Only one stretch of the listing below is wanted. Give it again exactly, from the line with "O 1.273 11.572 12.677" through the line with "O 2.795 6.546 14.376".

(Listed entries Opens)

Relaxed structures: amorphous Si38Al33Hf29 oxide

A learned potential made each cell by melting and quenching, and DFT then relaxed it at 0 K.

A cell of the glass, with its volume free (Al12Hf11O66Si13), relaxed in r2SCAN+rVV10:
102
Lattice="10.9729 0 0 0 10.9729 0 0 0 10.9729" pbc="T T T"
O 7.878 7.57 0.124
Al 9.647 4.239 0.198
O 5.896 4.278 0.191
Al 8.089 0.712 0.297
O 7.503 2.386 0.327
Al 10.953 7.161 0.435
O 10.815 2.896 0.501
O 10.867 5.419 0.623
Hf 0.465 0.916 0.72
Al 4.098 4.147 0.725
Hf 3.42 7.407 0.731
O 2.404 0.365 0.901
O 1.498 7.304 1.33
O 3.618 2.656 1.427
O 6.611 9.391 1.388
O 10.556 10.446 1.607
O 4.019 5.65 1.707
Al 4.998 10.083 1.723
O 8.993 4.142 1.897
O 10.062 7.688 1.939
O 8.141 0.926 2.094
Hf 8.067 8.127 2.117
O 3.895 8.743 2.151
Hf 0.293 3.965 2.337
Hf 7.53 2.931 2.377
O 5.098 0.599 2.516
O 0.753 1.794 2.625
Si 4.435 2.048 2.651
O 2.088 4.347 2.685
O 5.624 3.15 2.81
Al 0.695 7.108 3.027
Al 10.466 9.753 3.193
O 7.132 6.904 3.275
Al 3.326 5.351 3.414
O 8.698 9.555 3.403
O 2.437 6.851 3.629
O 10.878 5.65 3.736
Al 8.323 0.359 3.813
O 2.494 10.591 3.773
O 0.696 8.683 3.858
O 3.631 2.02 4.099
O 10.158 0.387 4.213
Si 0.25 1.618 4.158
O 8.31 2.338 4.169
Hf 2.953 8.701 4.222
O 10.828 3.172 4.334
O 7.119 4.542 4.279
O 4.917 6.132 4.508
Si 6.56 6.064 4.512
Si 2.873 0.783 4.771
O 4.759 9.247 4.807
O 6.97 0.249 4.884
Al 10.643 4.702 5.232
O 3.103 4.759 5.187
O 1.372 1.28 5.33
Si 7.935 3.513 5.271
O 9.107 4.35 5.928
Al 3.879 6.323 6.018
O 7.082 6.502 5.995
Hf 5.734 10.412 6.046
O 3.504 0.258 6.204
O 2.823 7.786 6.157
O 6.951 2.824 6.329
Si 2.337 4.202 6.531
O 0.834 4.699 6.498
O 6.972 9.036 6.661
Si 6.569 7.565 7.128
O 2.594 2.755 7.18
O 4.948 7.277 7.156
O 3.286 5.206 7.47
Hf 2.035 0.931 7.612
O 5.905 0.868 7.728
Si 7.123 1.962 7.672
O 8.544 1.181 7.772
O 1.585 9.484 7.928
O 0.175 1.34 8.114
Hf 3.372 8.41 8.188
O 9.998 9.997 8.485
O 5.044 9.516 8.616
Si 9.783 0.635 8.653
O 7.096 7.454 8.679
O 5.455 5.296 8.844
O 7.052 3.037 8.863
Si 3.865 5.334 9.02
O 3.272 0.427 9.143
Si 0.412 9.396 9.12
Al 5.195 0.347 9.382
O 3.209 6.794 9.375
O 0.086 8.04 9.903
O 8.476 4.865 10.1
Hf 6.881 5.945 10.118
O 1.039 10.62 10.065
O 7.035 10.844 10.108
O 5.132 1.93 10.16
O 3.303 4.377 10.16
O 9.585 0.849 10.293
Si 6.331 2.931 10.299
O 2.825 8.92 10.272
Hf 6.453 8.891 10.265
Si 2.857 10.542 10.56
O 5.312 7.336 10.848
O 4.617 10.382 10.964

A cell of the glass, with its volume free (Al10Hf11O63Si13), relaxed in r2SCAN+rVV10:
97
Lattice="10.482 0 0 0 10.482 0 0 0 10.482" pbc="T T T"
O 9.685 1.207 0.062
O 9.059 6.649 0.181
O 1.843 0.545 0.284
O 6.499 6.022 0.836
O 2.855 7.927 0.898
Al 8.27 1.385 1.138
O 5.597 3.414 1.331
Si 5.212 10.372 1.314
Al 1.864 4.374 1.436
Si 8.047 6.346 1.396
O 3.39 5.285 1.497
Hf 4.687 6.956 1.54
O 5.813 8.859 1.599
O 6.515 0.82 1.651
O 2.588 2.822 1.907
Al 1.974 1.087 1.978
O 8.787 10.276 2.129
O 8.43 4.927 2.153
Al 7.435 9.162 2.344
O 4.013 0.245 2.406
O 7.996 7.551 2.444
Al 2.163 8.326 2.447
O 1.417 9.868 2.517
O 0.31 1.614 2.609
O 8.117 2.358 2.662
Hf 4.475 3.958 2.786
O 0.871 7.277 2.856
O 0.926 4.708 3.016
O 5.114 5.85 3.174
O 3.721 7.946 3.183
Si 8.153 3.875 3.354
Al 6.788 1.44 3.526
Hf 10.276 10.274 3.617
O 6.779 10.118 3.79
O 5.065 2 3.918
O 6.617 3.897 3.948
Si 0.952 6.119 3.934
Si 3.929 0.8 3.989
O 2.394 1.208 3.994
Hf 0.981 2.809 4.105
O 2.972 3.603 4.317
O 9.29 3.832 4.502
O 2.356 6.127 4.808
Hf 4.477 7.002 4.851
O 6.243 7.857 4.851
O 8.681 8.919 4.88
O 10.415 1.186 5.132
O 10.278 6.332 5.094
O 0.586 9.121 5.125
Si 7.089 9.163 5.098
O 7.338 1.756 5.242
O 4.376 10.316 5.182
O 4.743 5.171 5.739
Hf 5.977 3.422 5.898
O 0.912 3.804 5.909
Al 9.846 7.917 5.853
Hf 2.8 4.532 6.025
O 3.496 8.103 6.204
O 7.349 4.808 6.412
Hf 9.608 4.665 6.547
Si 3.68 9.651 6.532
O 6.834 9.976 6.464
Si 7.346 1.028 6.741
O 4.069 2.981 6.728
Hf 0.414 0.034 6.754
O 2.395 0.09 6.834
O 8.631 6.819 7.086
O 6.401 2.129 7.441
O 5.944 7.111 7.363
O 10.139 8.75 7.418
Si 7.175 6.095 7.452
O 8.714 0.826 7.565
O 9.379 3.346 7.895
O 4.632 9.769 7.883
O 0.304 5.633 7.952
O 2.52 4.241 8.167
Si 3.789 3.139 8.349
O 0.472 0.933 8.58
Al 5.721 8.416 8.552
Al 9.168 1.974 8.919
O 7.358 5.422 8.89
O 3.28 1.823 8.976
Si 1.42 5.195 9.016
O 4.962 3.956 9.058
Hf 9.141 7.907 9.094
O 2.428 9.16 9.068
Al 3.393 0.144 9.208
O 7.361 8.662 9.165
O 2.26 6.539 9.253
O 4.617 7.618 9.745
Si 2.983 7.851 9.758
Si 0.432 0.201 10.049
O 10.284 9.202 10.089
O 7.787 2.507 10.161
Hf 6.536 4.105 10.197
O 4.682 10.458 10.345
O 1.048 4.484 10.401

(Listed entries Closes)
(Listed entries Opens)

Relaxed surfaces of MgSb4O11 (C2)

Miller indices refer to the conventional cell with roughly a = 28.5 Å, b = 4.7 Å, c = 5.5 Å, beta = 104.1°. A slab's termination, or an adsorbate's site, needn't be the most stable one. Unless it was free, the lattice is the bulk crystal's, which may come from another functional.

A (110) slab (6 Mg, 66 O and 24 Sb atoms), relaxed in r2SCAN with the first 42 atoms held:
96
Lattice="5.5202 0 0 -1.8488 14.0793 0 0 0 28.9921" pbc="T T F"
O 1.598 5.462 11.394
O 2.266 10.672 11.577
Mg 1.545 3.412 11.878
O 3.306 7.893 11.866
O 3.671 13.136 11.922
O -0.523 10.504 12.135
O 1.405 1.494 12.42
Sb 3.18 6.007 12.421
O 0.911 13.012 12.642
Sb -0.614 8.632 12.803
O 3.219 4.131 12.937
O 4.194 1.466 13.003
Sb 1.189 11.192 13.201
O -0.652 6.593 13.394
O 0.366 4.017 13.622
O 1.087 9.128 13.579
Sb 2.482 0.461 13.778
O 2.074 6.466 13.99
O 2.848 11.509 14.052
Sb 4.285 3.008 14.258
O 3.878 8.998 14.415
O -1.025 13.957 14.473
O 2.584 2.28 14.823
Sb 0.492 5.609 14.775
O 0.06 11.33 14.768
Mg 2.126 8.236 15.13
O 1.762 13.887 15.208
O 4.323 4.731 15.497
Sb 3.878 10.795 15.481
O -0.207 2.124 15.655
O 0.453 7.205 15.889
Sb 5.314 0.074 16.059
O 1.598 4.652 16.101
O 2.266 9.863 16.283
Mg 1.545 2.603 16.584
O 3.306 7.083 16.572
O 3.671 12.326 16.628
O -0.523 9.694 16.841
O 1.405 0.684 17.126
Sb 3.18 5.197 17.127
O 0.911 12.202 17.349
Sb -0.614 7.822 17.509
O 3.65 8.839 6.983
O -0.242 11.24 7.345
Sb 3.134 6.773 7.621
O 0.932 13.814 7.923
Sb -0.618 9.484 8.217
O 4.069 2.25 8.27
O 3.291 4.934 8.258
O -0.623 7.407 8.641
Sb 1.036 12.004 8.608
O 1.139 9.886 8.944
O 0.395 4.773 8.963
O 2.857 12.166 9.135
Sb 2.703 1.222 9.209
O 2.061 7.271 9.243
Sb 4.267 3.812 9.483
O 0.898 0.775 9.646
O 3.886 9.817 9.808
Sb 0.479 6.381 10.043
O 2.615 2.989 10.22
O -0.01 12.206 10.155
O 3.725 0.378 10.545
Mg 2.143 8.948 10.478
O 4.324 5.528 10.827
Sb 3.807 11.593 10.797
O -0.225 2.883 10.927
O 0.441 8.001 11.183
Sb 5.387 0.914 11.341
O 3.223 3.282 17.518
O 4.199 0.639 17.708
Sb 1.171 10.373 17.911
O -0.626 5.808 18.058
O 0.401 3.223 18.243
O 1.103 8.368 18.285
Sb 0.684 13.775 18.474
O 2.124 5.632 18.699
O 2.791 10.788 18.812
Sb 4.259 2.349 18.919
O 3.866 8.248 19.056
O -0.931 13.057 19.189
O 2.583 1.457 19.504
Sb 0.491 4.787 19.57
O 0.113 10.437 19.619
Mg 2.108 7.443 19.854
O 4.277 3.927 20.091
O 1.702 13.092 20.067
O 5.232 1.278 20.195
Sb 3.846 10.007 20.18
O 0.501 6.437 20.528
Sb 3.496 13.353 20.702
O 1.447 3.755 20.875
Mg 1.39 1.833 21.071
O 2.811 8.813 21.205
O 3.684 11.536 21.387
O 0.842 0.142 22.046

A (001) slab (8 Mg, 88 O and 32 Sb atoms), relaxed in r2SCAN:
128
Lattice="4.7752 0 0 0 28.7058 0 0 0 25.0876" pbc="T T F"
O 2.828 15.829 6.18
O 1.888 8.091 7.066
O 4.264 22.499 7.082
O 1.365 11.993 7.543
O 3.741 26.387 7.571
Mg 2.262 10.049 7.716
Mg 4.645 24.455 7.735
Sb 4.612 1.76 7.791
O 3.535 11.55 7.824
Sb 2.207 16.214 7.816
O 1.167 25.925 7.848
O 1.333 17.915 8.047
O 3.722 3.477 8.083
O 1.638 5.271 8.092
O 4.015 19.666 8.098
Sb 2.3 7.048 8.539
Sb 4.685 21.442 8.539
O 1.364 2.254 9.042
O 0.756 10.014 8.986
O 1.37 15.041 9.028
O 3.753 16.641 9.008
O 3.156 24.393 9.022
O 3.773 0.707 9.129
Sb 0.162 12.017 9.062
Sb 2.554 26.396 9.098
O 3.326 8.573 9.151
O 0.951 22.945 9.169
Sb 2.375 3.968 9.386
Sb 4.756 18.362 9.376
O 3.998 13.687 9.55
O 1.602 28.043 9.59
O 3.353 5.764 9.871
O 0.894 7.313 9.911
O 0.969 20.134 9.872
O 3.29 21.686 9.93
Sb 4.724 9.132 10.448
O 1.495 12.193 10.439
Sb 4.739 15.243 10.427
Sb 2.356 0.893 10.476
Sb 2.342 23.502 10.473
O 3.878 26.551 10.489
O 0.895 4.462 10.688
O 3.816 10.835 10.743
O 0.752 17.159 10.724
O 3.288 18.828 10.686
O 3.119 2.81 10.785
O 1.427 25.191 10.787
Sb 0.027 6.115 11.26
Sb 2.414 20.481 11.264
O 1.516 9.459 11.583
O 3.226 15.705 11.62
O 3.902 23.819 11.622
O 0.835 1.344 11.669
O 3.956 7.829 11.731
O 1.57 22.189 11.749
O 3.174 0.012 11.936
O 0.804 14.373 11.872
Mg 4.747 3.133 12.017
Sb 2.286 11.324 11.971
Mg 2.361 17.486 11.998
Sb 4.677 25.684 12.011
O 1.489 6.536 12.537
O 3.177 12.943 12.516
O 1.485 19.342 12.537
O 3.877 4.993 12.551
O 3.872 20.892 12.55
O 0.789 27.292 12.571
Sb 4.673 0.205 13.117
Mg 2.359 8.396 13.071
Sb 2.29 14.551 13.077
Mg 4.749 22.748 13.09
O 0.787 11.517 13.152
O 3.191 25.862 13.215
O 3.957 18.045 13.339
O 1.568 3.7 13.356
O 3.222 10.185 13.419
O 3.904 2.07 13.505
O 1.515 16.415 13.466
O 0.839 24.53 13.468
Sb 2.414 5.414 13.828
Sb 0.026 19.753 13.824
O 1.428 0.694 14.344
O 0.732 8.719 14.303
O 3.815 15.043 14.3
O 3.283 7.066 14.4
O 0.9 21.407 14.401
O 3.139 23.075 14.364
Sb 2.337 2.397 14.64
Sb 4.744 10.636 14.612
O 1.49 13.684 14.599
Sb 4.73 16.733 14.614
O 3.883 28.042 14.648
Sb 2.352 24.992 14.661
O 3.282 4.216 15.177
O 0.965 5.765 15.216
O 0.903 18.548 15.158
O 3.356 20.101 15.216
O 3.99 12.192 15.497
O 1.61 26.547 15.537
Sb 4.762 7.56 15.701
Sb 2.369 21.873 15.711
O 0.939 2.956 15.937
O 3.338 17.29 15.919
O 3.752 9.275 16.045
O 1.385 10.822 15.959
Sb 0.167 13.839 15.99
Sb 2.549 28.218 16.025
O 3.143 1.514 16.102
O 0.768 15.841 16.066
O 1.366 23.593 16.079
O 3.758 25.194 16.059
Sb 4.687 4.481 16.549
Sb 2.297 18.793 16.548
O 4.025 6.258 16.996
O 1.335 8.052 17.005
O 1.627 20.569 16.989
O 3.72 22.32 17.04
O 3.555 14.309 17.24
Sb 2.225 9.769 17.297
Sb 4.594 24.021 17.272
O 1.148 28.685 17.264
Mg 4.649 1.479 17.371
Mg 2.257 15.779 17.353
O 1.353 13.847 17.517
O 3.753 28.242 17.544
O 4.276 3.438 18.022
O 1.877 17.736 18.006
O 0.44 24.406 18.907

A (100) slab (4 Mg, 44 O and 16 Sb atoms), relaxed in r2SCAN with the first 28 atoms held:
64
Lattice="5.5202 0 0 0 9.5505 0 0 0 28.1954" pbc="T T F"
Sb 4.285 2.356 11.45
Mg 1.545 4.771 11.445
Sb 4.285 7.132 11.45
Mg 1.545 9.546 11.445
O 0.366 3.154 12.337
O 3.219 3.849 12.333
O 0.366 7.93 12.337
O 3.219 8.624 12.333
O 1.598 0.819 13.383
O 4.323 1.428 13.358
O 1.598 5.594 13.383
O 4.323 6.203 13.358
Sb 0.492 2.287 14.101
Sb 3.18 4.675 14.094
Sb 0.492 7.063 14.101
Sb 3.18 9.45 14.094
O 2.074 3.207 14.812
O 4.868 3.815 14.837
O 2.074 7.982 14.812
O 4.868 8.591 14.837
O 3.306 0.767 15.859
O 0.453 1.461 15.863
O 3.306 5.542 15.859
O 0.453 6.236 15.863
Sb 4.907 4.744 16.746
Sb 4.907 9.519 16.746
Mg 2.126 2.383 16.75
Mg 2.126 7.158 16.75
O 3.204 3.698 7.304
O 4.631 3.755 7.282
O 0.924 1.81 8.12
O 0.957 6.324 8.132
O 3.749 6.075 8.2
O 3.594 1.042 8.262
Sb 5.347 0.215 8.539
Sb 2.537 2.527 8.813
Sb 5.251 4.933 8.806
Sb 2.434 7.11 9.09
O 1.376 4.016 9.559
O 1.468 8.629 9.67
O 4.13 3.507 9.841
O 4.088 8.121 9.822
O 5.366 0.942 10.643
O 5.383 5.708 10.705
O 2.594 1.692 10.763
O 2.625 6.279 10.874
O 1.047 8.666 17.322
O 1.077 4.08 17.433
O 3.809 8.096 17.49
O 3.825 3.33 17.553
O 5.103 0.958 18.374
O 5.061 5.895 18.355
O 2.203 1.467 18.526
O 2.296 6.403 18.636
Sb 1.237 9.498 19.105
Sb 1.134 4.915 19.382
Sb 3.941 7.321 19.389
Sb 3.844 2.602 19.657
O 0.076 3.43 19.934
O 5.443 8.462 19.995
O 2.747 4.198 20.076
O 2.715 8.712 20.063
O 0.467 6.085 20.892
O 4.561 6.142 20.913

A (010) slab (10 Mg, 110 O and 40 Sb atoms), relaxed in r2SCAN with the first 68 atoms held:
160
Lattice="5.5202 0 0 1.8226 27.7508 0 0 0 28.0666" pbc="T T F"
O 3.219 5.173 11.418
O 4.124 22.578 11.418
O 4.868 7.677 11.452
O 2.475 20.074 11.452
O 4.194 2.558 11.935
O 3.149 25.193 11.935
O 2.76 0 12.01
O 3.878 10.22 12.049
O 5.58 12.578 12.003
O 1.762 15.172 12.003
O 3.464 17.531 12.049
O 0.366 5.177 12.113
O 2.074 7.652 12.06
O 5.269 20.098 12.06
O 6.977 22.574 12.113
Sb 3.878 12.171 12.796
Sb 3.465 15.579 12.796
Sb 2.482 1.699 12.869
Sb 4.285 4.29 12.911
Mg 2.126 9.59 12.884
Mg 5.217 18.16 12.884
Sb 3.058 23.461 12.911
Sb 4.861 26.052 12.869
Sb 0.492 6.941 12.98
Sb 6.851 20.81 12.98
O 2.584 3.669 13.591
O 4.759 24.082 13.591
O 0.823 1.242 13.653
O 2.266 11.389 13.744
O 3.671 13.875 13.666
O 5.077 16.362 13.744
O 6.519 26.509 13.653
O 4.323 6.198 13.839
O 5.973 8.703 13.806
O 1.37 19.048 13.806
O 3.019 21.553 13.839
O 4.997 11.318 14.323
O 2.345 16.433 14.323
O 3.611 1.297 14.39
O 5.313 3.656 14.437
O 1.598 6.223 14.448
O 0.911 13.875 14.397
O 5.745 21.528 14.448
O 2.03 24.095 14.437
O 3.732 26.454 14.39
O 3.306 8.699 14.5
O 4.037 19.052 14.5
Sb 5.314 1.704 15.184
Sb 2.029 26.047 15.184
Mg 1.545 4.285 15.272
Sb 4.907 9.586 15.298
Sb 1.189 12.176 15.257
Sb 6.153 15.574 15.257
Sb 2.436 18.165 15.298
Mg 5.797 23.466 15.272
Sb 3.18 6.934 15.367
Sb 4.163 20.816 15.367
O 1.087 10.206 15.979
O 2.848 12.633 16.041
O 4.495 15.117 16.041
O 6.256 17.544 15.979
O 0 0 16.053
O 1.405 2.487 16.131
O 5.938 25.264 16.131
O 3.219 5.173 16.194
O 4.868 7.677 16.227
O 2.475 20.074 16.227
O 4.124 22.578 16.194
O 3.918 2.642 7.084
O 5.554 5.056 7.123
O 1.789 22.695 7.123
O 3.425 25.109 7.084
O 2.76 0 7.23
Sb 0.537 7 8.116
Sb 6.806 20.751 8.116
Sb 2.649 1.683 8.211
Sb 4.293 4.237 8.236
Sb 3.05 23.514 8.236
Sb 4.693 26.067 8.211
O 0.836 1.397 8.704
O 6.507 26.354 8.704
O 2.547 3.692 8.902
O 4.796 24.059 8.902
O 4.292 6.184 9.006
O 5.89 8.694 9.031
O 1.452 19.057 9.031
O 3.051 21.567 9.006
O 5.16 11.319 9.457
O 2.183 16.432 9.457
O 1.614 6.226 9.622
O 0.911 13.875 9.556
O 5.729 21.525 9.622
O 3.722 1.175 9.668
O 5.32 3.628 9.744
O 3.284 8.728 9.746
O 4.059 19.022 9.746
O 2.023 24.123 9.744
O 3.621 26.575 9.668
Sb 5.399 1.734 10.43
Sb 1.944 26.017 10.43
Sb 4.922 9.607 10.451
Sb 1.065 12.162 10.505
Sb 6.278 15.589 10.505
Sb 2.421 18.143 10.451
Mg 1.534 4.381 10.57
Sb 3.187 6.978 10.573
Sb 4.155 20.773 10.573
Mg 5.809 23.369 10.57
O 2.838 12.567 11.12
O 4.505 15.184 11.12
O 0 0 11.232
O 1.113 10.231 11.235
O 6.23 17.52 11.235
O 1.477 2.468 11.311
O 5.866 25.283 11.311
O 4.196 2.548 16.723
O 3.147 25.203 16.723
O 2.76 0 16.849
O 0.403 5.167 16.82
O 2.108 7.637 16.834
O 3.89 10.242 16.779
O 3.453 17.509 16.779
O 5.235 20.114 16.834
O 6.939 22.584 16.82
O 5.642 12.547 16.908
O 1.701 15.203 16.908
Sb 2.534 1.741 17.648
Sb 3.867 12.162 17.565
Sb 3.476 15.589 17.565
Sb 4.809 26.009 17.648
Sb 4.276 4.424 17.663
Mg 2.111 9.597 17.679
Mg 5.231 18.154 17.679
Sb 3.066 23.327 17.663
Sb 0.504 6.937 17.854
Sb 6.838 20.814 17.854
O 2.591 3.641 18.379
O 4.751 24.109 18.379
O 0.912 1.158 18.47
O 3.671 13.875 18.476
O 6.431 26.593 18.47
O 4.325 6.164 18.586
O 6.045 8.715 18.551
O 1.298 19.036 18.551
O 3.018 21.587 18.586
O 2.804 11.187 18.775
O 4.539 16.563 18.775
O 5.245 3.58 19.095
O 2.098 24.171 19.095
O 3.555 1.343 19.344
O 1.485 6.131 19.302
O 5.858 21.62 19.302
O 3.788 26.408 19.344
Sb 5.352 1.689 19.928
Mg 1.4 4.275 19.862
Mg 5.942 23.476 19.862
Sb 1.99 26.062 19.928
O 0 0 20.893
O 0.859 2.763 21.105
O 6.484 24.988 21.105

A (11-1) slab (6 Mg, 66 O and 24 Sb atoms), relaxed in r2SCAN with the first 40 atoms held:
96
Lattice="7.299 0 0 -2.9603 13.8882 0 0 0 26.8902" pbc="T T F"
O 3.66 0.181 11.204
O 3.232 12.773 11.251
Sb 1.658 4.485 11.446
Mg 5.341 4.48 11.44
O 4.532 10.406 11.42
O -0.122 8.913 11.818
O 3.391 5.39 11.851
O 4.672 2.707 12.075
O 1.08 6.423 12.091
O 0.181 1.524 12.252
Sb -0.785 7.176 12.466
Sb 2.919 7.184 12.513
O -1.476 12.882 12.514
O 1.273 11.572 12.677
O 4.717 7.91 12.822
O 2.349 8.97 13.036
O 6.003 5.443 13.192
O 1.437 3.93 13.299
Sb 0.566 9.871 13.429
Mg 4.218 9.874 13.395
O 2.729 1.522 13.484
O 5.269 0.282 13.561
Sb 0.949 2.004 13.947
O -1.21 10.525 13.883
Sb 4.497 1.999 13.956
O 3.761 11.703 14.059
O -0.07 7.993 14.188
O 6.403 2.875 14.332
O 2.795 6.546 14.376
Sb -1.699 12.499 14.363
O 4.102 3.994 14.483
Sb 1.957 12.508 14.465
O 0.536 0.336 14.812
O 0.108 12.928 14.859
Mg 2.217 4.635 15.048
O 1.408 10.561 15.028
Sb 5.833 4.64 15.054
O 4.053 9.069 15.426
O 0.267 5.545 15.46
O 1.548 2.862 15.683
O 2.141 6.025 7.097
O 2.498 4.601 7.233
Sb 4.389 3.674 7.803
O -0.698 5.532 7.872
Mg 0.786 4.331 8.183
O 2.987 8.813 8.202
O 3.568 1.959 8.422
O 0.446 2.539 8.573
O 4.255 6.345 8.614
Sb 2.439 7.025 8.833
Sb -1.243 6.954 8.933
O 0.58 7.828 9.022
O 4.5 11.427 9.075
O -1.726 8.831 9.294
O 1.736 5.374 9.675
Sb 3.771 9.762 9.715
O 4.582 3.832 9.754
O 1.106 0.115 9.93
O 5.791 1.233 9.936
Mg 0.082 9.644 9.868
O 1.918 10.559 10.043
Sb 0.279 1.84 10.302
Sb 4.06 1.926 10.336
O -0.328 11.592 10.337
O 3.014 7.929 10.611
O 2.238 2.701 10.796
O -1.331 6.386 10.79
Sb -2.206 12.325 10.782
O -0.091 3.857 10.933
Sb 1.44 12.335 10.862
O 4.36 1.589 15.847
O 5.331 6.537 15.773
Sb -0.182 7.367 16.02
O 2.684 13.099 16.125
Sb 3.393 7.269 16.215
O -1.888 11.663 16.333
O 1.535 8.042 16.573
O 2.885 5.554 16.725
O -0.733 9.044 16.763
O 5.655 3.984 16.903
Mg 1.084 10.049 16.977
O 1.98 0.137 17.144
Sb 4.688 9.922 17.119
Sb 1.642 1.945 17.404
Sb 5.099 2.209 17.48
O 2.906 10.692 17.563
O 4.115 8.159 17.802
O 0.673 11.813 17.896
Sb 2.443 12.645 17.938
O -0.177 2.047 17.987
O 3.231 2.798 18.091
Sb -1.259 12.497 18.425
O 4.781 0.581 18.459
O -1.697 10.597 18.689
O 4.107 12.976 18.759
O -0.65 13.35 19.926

(Listed entries Closes)

Completed exercise:
O 1.273 11.572 12.677
O 4.717 7.91 12.822
O 2.349 8.97 13.036
O 6.003 5.443 13.192
O 1.437 3.93 13.299
Sb 0.566 9.871 13.429
Mg 4.218 9.874 13.395
O 2.729 1.522 13.484
O 5.269 0.282 13.561
Sb 0.949 2.004 13.947
O -1.21 10.525 13.883
Sb 4.497 1.999 13.956
O 3.761 11.703 14.059
O -0.07 7.993 14.188
O 6.403 2.875 14.332
O 2.795 6.546 14.376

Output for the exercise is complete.